§ Work item: Reproduce the entries below exactly, but only from the line containing "C -0.502 5.521 16.243" to the line containing "O 2.957 9.017 7.866", inclusive.

§ Dataset entries:
______________________________
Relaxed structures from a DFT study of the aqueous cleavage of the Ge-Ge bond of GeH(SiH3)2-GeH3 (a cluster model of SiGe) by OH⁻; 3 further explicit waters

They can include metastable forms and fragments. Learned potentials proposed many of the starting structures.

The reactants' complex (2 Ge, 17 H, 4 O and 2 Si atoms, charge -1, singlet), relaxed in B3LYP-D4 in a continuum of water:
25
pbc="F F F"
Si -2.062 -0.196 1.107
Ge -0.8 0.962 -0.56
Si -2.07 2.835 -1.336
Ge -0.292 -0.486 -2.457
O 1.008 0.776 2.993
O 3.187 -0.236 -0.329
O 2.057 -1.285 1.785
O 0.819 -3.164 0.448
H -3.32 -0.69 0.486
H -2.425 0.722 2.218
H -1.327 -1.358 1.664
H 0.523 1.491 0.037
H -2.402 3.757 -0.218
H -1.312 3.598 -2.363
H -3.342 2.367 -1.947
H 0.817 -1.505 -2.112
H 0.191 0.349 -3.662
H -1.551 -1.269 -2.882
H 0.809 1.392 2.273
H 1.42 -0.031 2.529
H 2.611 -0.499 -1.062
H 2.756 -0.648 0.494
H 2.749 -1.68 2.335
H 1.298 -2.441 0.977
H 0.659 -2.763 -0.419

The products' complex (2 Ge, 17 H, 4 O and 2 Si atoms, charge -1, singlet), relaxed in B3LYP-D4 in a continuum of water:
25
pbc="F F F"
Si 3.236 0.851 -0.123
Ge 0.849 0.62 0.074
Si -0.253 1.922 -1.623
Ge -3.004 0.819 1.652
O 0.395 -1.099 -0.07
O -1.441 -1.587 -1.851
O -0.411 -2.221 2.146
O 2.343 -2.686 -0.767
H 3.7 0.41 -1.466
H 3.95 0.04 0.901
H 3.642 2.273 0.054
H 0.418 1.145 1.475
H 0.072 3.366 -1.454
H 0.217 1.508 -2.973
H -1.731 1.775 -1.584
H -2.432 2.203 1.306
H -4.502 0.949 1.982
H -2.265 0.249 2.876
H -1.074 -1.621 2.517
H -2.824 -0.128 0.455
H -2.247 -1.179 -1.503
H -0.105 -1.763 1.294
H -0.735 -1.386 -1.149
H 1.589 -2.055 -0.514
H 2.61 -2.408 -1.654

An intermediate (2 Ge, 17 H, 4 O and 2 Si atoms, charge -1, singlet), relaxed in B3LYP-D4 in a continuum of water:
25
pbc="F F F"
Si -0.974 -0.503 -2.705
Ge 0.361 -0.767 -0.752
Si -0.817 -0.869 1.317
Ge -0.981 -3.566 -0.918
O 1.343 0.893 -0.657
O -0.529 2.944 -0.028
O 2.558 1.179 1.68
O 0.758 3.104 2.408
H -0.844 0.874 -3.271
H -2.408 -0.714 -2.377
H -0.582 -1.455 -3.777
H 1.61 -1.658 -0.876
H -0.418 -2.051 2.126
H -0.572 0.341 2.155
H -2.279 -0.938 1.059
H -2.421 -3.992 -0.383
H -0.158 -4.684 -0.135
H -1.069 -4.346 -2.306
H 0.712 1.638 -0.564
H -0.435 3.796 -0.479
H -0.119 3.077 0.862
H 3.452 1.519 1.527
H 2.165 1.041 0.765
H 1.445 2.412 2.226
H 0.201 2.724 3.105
______________________________
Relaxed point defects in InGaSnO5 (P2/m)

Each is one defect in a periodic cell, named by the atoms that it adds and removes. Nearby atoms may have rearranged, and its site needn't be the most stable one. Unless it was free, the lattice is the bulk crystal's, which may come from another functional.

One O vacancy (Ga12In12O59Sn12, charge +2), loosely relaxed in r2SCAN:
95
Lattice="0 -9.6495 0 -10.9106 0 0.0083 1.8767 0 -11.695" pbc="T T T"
______________________________
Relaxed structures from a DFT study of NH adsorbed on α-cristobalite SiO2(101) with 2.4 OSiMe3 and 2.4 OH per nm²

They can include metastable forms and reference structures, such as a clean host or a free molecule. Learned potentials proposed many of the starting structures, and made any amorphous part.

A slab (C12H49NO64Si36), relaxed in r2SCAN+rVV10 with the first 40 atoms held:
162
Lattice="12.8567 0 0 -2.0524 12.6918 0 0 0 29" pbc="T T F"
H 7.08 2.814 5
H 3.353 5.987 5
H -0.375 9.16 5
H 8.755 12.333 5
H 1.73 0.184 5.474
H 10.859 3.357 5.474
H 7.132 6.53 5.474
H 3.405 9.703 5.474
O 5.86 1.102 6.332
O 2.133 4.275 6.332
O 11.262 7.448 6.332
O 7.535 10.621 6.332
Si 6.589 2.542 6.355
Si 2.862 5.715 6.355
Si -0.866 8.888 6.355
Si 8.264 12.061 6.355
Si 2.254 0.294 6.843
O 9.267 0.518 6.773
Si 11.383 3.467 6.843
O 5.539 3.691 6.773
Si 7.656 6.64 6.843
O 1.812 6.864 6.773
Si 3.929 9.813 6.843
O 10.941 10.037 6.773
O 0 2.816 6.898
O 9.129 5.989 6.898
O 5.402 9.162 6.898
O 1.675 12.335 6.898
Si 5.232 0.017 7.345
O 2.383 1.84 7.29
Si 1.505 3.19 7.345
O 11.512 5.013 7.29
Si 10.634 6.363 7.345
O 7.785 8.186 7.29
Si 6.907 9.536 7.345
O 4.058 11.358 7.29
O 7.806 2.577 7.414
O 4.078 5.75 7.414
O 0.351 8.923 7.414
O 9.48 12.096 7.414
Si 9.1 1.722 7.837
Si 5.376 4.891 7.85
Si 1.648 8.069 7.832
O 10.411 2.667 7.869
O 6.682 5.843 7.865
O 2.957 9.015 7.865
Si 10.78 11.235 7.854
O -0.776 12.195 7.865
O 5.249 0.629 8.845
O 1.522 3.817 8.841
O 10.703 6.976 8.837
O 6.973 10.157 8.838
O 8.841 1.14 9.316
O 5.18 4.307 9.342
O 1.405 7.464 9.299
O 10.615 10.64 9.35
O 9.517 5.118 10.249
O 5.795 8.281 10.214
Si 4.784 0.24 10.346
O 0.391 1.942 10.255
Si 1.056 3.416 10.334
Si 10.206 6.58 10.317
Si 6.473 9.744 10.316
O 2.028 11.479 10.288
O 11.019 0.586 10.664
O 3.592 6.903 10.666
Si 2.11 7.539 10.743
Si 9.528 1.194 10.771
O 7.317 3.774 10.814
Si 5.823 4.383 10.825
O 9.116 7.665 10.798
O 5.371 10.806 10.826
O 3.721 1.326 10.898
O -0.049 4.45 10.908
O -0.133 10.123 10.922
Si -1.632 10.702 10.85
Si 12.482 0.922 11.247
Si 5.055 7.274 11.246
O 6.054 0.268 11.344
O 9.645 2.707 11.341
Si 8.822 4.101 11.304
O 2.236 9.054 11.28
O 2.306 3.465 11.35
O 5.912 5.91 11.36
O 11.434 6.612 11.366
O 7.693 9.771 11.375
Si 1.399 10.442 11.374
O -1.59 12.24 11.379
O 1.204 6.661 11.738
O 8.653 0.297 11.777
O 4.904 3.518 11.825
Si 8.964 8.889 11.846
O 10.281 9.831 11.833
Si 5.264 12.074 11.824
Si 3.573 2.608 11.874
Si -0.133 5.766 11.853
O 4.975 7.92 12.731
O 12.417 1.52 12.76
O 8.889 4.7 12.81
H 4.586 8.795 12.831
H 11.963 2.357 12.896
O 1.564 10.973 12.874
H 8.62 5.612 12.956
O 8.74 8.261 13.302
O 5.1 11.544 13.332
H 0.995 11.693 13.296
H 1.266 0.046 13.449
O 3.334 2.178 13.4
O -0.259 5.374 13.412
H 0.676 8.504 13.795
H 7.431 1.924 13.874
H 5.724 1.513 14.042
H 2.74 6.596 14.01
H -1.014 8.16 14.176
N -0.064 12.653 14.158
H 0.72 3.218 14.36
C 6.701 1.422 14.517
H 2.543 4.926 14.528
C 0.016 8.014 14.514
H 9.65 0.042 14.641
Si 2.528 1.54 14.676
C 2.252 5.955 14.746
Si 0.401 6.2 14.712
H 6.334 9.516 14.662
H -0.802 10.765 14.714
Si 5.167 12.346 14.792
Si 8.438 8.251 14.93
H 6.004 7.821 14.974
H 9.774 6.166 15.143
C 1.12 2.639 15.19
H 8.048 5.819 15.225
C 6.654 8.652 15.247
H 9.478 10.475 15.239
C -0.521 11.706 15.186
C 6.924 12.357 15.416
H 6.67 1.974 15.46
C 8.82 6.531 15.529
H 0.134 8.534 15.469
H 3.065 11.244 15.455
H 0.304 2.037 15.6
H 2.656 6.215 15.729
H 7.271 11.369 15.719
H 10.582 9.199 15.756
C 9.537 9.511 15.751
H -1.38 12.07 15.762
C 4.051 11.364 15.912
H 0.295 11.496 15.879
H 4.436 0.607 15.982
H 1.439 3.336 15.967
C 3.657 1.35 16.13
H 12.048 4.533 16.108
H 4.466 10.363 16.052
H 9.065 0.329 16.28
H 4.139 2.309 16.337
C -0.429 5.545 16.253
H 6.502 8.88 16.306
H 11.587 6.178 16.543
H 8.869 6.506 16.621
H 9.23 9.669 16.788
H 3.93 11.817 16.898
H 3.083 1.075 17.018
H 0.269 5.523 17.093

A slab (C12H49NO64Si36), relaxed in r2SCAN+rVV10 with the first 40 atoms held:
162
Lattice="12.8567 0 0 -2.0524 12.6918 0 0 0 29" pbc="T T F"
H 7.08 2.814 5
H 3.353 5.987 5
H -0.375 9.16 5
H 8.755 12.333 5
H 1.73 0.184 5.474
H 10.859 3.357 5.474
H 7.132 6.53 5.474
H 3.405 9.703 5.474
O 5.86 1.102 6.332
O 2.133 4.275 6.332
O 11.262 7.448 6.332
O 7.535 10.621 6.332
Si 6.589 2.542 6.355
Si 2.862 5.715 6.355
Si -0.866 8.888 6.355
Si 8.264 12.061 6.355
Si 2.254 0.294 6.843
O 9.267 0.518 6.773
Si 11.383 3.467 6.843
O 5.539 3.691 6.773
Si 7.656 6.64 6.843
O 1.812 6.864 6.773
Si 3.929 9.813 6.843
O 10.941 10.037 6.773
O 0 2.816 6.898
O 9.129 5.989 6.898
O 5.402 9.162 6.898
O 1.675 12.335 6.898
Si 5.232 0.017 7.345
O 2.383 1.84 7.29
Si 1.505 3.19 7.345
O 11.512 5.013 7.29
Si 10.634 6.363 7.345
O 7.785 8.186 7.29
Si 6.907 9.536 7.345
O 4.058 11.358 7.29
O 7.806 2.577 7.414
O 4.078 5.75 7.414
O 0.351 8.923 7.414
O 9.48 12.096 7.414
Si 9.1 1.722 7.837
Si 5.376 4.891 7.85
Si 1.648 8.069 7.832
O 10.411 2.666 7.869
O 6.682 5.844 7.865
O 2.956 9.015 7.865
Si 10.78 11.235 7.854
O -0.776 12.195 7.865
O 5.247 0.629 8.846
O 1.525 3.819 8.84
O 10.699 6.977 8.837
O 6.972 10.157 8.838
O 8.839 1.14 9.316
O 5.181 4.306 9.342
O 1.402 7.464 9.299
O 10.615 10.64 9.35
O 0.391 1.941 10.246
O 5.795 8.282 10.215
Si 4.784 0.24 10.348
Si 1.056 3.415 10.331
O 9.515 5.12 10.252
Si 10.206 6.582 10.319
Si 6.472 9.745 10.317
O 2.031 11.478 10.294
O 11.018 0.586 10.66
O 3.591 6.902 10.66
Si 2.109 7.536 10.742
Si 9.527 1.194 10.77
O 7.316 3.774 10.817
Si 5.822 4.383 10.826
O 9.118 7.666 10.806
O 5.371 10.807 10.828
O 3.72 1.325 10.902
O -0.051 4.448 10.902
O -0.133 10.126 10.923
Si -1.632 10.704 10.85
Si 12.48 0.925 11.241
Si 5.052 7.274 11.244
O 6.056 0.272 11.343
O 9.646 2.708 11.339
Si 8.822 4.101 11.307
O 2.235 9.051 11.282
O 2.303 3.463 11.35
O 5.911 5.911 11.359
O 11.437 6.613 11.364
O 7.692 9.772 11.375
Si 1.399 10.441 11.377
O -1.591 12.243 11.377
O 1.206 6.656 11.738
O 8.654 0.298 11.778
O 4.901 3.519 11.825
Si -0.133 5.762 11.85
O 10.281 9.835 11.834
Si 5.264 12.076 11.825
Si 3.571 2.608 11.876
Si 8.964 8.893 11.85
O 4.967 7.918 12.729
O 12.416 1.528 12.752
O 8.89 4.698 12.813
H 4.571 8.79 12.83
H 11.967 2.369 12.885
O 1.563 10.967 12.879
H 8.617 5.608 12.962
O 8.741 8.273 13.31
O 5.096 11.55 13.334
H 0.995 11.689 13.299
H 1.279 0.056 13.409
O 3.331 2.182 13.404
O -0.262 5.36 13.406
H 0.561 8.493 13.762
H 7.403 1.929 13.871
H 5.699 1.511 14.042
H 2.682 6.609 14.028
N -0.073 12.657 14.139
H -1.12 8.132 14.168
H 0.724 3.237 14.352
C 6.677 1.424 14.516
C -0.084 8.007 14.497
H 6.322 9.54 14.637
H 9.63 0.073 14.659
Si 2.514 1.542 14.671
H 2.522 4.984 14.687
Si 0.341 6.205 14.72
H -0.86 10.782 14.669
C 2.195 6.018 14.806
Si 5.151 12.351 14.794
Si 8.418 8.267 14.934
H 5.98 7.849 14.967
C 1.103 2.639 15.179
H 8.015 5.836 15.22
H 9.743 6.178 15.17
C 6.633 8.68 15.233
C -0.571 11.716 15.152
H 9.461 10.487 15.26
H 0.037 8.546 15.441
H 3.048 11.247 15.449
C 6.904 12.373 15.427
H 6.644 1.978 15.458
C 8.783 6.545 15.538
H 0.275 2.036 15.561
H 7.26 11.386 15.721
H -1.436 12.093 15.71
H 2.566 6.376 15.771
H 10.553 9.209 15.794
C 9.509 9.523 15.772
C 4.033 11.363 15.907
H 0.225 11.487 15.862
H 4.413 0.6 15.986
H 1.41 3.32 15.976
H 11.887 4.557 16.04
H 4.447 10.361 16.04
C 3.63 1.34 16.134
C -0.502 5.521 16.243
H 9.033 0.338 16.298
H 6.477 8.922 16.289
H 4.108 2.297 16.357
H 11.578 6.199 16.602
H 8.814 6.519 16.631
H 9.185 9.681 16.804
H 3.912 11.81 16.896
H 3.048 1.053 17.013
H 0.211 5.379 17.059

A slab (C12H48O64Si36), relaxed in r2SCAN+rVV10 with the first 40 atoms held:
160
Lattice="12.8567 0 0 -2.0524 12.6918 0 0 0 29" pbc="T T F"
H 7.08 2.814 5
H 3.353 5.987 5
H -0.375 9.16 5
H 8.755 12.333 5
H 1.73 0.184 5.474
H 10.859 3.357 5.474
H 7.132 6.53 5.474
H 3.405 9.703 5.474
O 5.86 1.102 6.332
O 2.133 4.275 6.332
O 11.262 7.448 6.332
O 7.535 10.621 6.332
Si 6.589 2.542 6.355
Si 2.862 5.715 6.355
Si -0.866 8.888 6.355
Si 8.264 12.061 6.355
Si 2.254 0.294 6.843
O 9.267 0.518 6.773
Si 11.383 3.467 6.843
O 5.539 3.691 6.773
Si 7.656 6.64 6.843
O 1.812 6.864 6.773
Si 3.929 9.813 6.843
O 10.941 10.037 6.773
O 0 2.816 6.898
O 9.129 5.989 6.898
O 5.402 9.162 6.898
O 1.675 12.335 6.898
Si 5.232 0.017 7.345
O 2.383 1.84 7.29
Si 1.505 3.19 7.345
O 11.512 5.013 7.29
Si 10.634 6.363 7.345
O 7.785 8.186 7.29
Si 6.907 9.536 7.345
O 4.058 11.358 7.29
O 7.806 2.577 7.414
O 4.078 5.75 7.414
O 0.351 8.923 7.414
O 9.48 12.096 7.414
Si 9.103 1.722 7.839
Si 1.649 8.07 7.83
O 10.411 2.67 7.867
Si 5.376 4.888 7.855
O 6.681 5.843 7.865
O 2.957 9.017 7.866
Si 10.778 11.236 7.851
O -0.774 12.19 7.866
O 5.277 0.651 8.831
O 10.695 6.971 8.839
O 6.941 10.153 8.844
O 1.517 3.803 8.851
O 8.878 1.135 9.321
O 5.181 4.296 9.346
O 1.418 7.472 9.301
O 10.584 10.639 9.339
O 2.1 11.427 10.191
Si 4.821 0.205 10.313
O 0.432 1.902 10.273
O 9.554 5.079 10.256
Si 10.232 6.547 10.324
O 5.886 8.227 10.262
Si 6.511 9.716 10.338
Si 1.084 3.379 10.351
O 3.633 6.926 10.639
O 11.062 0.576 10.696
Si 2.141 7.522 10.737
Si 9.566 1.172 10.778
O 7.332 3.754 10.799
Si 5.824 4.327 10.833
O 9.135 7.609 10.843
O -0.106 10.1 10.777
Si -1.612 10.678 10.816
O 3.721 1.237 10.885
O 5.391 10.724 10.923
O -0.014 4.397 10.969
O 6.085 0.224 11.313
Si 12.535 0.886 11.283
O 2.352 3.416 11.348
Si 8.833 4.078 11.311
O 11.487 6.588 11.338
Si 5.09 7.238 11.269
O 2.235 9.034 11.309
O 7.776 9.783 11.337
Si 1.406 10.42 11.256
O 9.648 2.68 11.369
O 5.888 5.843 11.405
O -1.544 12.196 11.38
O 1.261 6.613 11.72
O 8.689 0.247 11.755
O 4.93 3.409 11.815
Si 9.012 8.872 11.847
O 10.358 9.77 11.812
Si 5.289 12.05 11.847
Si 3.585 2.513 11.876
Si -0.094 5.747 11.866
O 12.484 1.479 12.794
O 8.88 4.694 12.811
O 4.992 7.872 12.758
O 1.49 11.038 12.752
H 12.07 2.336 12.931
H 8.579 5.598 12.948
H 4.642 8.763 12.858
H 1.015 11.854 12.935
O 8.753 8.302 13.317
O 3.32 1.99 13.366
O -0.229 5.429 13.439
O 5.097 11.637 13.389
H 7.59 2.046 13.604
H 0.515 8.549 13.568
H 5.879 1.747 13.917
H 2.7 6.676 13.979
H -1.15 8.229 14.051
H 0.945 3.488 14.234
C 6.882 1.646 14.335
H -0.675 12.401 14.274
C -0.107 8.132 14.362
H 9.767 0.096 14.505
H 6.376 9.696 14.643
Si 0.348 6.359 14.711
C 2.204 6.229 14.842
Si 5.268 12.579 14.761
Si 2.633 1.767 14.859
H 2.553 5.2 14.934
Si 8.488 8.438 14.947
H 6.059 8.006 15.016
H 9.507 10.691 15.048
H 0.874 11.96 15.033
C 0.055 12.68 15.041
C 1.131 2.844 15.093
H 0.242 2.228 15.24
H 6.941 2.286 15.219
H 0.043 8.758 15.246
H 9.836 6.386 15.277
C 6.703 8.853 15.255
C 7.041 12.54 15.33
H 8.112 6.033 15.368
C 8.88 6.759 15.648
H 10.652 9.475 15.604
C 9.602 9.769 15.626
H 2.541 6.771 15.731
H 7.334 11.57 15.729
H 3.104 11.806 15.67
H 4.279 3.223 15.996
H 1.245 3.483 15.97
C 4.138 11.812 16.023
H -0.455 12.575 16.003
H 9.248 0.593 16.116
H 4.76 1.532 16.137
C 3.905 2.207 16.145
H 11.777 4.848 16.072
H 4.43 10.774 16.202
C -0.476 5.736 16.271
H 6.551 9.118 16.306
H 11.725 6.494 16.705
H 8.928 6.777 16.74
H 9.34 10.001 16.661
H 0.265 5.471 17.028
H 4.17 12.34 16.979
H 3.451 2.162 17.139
______________________________
§ Your response:
C -0.502 5.521 16.243
H 9.033 0.338 16.298
H 6.477 8.922 16.289
H 4.108 2.297 16.357
H 11.578 6.199 16.602
H 8.814 6.519 16.631
H 9.185 9.681 16.804
H 3.912 11.81 16.896
H 3.048 1.053 17.013
H 0.211 5.379 17.059

A slab (C12H48O64Si36), relaxed in r2SCAN+rVV10 with the first 40 atoms held:
160
Lattice="12.8567 0 0 -2.0524 12.6918 0 0 0 29" pbc="T T F"
H 7.08 2.814 5
H 3.353 5.987 5
H -0.375 9.16 5
H 8.755 12.333 5
H 1.73 0.184 5.474
H 10.859 3.357 5.474
H 7.132 6.53 5.474
H 3.405 9.703 5.474
O 5.86 1.102 6.332
O 2.133 4.275 6.332
O 11.262 7.448 6.332
O 7.535 10.621 6.332
Si 6.589 2.542 6.355
Si 2.862 5.715 6.355
Si -0.866 8.888 6.355
Si 8.264 12.061 6.355
Si 2.254 0.294 6.843
O 9.267 0.518 6.773
Si 11.383 3.467 6.843
O 5.539 3.691 6.773
Si 7.656 6.64 6.843
O 1.812 6.864 6.773
Si 3.929 9.813 6.843
O 10.941 10.037 6.773
O 0 2.816 6.898
O 9.129 5.989 6.898
O 5.402 9.162 6.898
O 1.675 12.335 6.898
Si 5.232 0.017 7.345
O 2.383 1.84 7.29
Si 1.505 3.19 7.345
O 11.512 5.013 7.29
Si 10.634 6.363 7.345
O 7.785 8.186 7.29
Si 6.907 9.536 7.345
O 4.058 11.358 7.29
O 7.806 2.577 7.414
O 4.078 5.75 7.414
O 0.351 8.923 7.414
O 9.48 12.096 7.414
Si 9.103 1.722 7.839
Si 1.649 8.07 7.83
O 10.411 2.67 7.867
Si 5.376 4.888 7.855
O 6.681 5.843 7.865
O 2.957 9.017 7.866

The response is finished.